Goal of the exercise =>
What you need to produce from the material below is an exact transcription of the lines from the one with "O 0.521 0.030 0.440" through the one with "12 0.432 0.446 0.609", both included, and no other line.

BEGIN

# The orderings of KRbNb3TlO9 on framework F1

The nominal charges in KRbNb3TlO9 are K +1, Rb +1, Nb +5, Tl +1 and O -2. This lists ways in which its elements can be arranged on one framework, each relaxed, atoms and cell together. These energies come from a learned interatomic potential, not from DFT, and are for static structures at zero pressure.

Framework F1 was taken from state S1. In its cell of 60 atoms, K, Rb and Tl share sites, which gives 34650 arrangements. With the shared sites taken as alike it has space group Pm, and 4 symmetry operations map the cell on itself. 2028 distinct ones were relaxed. A lattice cluster expansion proposed most of them, by importance sampling, but every energy is the potential's own.

The mean cell, in Å and degrees: a 8.129, b 8.871, c 14.180, α 78.4, β 84.3, γ 117.3
Its other atoms, in fractional coordinates:
Nb 0.531 0.771 0.959
Nb 0.494 0.926 0.147
Nb 0.868 0.772 0.455
Nb 0.781 0.271 0.959
Nb 0.744 0.427 0.147
Nb 0.119 0.273 0.456
Nb 0.031 0.771 0.959
Nb 0.994 0.926 0.147
Nb 0.368 0.772 0.455
Nb 0.281 0.271 0.958
Nb 0.244 0.426 0.147
Nb 0.618 0.273 0.455
O 0.665 0.190 0.119
O 0.562 0.838 0.825
O 0.359 0.506 0.988
O 0.521 0.030 0.440
O 0.775 0.928 0.142
O 0.460 0.858 0.283
O 0.752 0.769 0.961
O 0.642 0.777 0.445
O 0.825 0.703 0.589
O 0.915 0.690 0.119
O 0.811 0.338 0.825
O 0.609 0.006 0.988
O 0.771 0.530 0.439
O 0.026 0.429 0.142
O 0.710 0.359 0.283
O 0.002 0.269 0.961
O 0.892 0.278 0.445
O 0.079 0.208 0.589
O 0.165 0.190 0.119
O 0.061 0.838 0.825
O 0.859 0.506 0.988
O 0.021 0.030 0.441
O 0.276 0.928 0.142
O 0.959 0.858 0.283
O 0.252 0.770 0.961
O 0.142 0.777 0.444
O 0.326 0.704 0.589
O 0.415 0.690 0.119
O 0.312 0.337 0.824
O 0.109 0.006 0.988
O 0.271 0.531 0.439
O 0.526 0.429 0.142
O 0.210 0.359 0.283
O 0.502 0.270 0.961
O 0.393 0.278 0.444
O 0.576 0.207 0.589
The shared sites:
1 0.818 0.102 0.297
2 0.715 0.599 0.802
3 0.680 0.946 0.609
4 0.068 0.601 0.297
5 0.963 0.099 0.801
6 0.930 0.445 0.608
7 0.319 0.102 0.297
8 0.214 0.600 0.800
9 0.180 0.945 0.609
10 0.569 0.602 0.296
11 0.464 0.099 0.802
12 0.432 0.446 0.609

Each line gives the elements on the shared sites in that order, the space group before relaxing if it isn't P1, the number of arrangements that symmetry makes the same as this one, the relaxed volume in Å³/atom, and the energy in meV per atom above the lowest state of KRbNb3TlO9 that the search found. These are the 100 lowest of the 2028, in no order.

Rb Rb Tl K Rb Tl K Tl Tl K K Rb, ×4, 14.51, +5.8
K Rb Rb K Tl Tl K Rb Rb K Tl Tl, ×2, 14.54, +1.8
K Rb Tl K K Tl Rb Tl Rb K Rb Tl, ×4, 14.52, +5.6
K Tl K K Rb Tl Rb Rb Tl K Rb Tl, ×4, 14.53, +5.2
Rb Tl Tl K K Tl K Rb Tl K Rb Rb, ×4, 14.52, +5.6
K Tl Rb K Rb Tl K Rb Rb K Tl Tl, ×4, 14.54, +1.4
Rb Rb Tl K Rb K K Tl Tl K Rb Tl, ×4, 14.53, +5.3
K Rb Tl K Tl Rb Rb K Tl K Rb Tl, ×4, 14.52, +5.5
Rb K Rb K Tl Rb K Tl Tl K Rb Tl, ×4, 14.52, +5.7
K Rb Tl K Tl Tl Rb Rb Rb K K Tl, ×4, 14.51, +5.8
K Tl Tl K Rb Rb K Tl Rb K Tl Rb, ×4, 14.54, +1.9
K Rb Tl Rb Rb Rb K Tl Tl K K Tl, ×4, 14.51, +5.6
K Rb Rb K Tl Rb K Rb Tl K Tl Tl, ×4, 14.53, +1.6
K Tl Tl K Rb Tl K Rb Tl Rb Rb K, ×4, 14.53, +5.4
K Rb Rb Rb K Tl K Tl Tl K Rb Tl, ×4, 14.50, +5.7
K Rb Tl Rb Tl Tl K Rb Tl K Rb K, ×4, 14.51, +5.4
K Rb Tl K Tl Tl Rb K Rb K Rb Tl, ×4, 14.51, +5.7
Rb Tl Rb K Tl Rb K K Tl K Rb Tl, ×4, 14.52, +5.7
K Rb Rb Rb Tl Tl K Rb Tl K K Tl, ×4, 14.52, +5.6
Rb Rb Tl K Tl Rb K Tl Rb K K Tl, ×4, 14.52, +5.7
K Rb Tl K Rb Rb K Tl Tl Rb K Tl, ×4, 14.52, +5.5
Rb Rb Tl K Rb Rb K Tl K K Tl Tl, ×4, 14.52, +5.5
K Rb Tl K Tl Rb Rb Rb Tl K K Tl, ×4, 14.52, +5.6
K Rb Rb K K Tl K Tl Tl Rb Rb Tl, ×4, 14.51, +5.7
K Tl Tl K Rb Rb K Rb Tl K Tl Rb, ×4, 14.54, +1.6
K Rb Tl K Rb Rb K Rb Tl K Tl Tl, ×4, 14.54, +1.0
Rb Rb Tl K Rb Tl K Rb K K Tl Tl, ×4, 14.53, +5.2
K Tl Rb Rb K Tl K Rb Tl K Tl Rb, ×4, 14.52, +5.7
Rb Rb Tl K K Rb K Tl Rb K Tl Tl, ×4, 14.52, +5.7
K Rb Tl K Rb Tl K Rb Tl Rb K Tl, ×4, 14.52, +5.1
Rb Rb Tl K Tl Rb K K Tl K Rb Tl, ×4, 14.52, +5.5
K Rb Rb K Rb Tl K Tl Tl K Tl Rb, ×4, 14.52, +1.7
K Rb Tl Rb Rb Tl K K Rb K Tl Tl, ×4, 14.52, +5.5
K Tl Rb K Tl Tl K Rb Tl Rb Rb K, ×4, 14.52, +5.6
Rb Rb Rb K Tl Tl K Tl K K Rb Tl, ×4, 14.51, +5.8
Rb Rb Tl K Rb Tl K Tl Rb K Tl K, ×4, 14.53, +5.5
Rb Tl Tl K Rb Tl K Rb Rb K K Tl, ×4, 14.51, +5.7
K Rb Tl Rb Rb Tl K Rb Tl K K Tl, ×4, 14.52, +5.0
K Rb Tl K Tl Tl K Rb Tl Rb K Rb, ×4, 14.51, +5.8
Rb K Tl K Rb Tl K Tl Rb K Rb Tl, ×4, 14.52, +5.6
K Tl Tl K Rb K K Rb Tl Rb Rb Tl, ×4, 14.51, +5.4
K Rb Tl K Rb Tl K Rb Tl K Rb Tl, Pm, ×1, 14.56, 0.0
K Rb Tl K Tl Rb Rb Tl Rb K K Tl, ×4, 14.52, +5.7
K Rb K Rb Rb Tl K Rb Tl K Tl Tl, ×4, 14.51, +5.5
K Tl Tl K Rb Tl K Rb Rb K Tl Rb, ×4, 14.54, +1.0
K Rb Tl K Rb Tl K Rb Rb K Tl Tl, ×4, 14.55, +0.7
Rb K Rb K Tl Tl K Rb Tl K Rb Tl, ×4, 14.52, +5.5
K Tl Rb K Rb Rb K Tl Rb K Tl Tl, ×4, 14.53, +2.2
Rb Rb Tl K Tl Rb K Rb Tl K K Tl, ×4, 14.52, +5.6
K Tl Tl K Rb Tl K Rb K Rb Rb Tl, ×4, 14.52, +5.5
K Rb K K Tl Rb Rb Tl Tl K Rb Tl, ×4, 14.52, +5.4
K Tl K Rb Tl Rb K Rb Tl K Rb Tl, ×4, 14.52, +5.6
K Rb Tl Rb Rb Tl K K Tl K Rb Tl, ×4, 14.52, +5.1
K Tl Rb K Tl Rb K Tl Rb K Tl Rb, Pm, ×1, 14.53, +2.5
Rb K Tl K Rb Rb K Tl Tl K Rb Tl, ×4, 14.52, +5.6
K Tl Rb K Rb Tl K Tl Rb K Rb Tl, ×2, 14.54, +1.8
K Tl Tl Rb Rb Tl K Rb K K Rb Tl, ×4, 14.52, +5.5
K K Tl Rb Rb Tl K Rb Tl K Rb Tl, ×4, 14.52, +5.1
K K Tl K Tl Tl K Rb Tl Rb Rb Rb, ×4, 14.51, +5.7
K Rb Rb K Tl Tl K Rb Tl K Tl Rb, ×4, 14.54, +1.7
K Rb Tl K K Rb K Rb Tl Rb Tl Tl, ×4, 14.51, +5.7
Rb Rb Tl K Tl K K Tl Rb K Rb Tl, ×4, 14.52, +5.5
Rb Tl Rb K Rb Tl K K Tl K Rb Tl, ×4, 14.52, +5.6
Rb Tl Tl K Rb Tl K Rb Rb K Tl K, ×4, 14.52, +5.5
K K Rb K Rb Tl Rb Rb Tl K Tl Tl, ×4, 14.51, +5.7
K Rb K K Tl Rb K Tl Tl Rb Rb Tl, ×4, 14.53, +5.4
Rb Tl Rb K Tl K K Rb Tl K Rb Tl, ×4, 14.52, +5.5
K Tl Rb K Tl Rb K Rb Rb K Tl Tl, ×4, 14.53, +2.2
Rb Rb Tl K Rb Rb K Tl Tl K K Tl, ×4, 14.52, +5.6
K Rb Tl K Tl Rb K Tl Rb K Rb Tl, ×4, 14.54, +1.0
K Tl K K Tl Rb Rb Rb Tl K Rb Tl, ×4, 14.52, +5.5
Rb Tl Tl K Rb Tl K Rb Tl K Rb K, ×4, 14.53, +5.3
Rb Tl Rb K Tl Tl K Rb Tl K K Rb, ×4, 14.52, +5.7
Rb K Tl K Tl Rb K Rb Tl K Rb Tl, ×4, 14.51, +5.6
K Rb Tl K K Tl K Tl Rb Rb Rb Tl, ×4, 14.51, +5.6
K Rb Tl Rb Rb Tl K K Tl K Tl Rb, ×4, 14.52, +5.5
Rb Tl Tl K Rb Tl K K Rb K Tl Rb, ×4, 14.52, +5.7
K Tl K K Rb Tl K Rb Tl Rb Rb Tl, ×4, 14.53, +5.3
K Rb Tl K Rb Tl K Tl Rb Rb Tl K, ×4, 14.52, +5.6
K Tl Tl K Rb Rb K Rb Rb K Tl Tl, ×4, 14.52, +1.7
K Rb Tl K Rb Tl Rb Tl K K Tl Rb, ×4, 14.52, +5.7
K Tl Tl K Rb Rb K K Tl Rb Rb Tl, ×4, 14.51, +5.7
K Rb Tl Rb Tl Rb K K Tl K Rb Tl, ×4, 14.52, +5.5
Rb Tl Tl K Rb K K Rb Tl K Rb Tl, ×4, 14.51, +5.5
K Tl Rb K Rb Tl K Tl Rb K Tl Rb, ×4, 14.54, +1.9
K Tl K Rb Rb Tl K Rb Tl K Rb Tl, ×4, 14.53, +5.3
K Rb Tl K Tl Rb K K Tl Rb Rb Tl, ×4, 14.52, +5.4
K Tl Tl K Rb Tl K Rb K Rb Tl Rb, ×4, 14.52, +5.5
K Rb Tl Rb Rb Tl K Tl Rb K Tl K, ×4, 14.52, +5.4
K Tl Tl K Rb Tl Rb Rb Rb K Tl K, ×4, 14.52, +5.6
K Rb Tl K K Rb K Tl Tl Rb Rb Tl, ×4, 14.52, +5.4
K Rb Tl K Tl Rb K Rb Tl K Rb Tl, ×4, 14.55, +0.7
K Rb K K Rb Tl Rb Tl Rb K Tl Tl, ×4, 14.51, +5.7
K Rb Tl Rb Tl Tl K K Rb K Rb Tl, ×4, 14.51, +5.7
K Rb Rb K Tl Tl Rb Rb Tl K K Tl, ×4, 14.52, +5.6
K Rb Tl Rb Rb K K Rb Tl K Tl Tl, ×4, 14.52, +5.6
K Rb Tl K Rb Tl K Tl Tl Rb Rb K, ×4, 14.51, +5.6
K Tl Tl K Rb Rb K Rb Tl K Rb Tl, ×4, 14.54, +1.0
K Rb Rb Rb Tl K K Tl Tl K Rb Tl, ×4, 14.52, +5.7
K K Tl Rb Rb Rb K Tl Tl K Rb Tl, ×4, 14.52, +5.6

A sample of 2,028 orderings of K/Rb/Tl in the 60-atom cell of framework F1, weighted towards low energies, lies from 0.0 to +26.0 meV/atom once relaxed. The special quasirandom structure lies at +16.8.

END

Problem solution =>
O 0.521 0.030 0.440
O 0.775 0.928 0.142
O 0.460 0.858 0.283
O 0.752 0.769 0.961
O 0.642 0.777 0.445
O 0.825 0.703 0.589
O 0.915 0.690 0.119
O 0.811 0.338 0.825
O 0.609 0.006 0.988
O 0.771 0.530 0.439
O 0.026 0.429 0.142
O 0.710 0.359 0.283
O 0.002 0.269 0.961
O 0.892 0.278 0.445
O 0.079 0.208 0.589
O 0.165 0.190 0.119
O 0.061 0.838 0.825
O 0.859 0.506 0.988
O 0.021 0.030 0.441
O 0.276 0.928 0.142
O 0.959 0.858 0.283
O 0.252 0.770 0.961
O 0.142 0.777 0.444
O 0.326 0.704 0.589
O 0.415 0.690 0.119
O 0.312 0.337 0.824
O 0.109 0.006 0.988
O 0.271 0.531 0.439
O 0.526 0.429 0.142
O 0.210 0.359 0.283
O 0.502 0.270 0.961
O 0.393 0.278 0.444
O 0.576 0.207 0.589
The shared sites:
1 0.818 0.102 0.297
2 0.715 0.599 0.802
3 0.680 0.946 0.609
4 0.068 0.601 0.297
5 0.963 0.099 0.801
6 0.930 0.445 0.608
7 0.319 0.102 0.297
8 0.214 0.600 0.800
9 0.180 0.945 0.609
10 0.569 0.602 0.296
11 0.464 0.099 0.802
12 0.432 0.446 0.609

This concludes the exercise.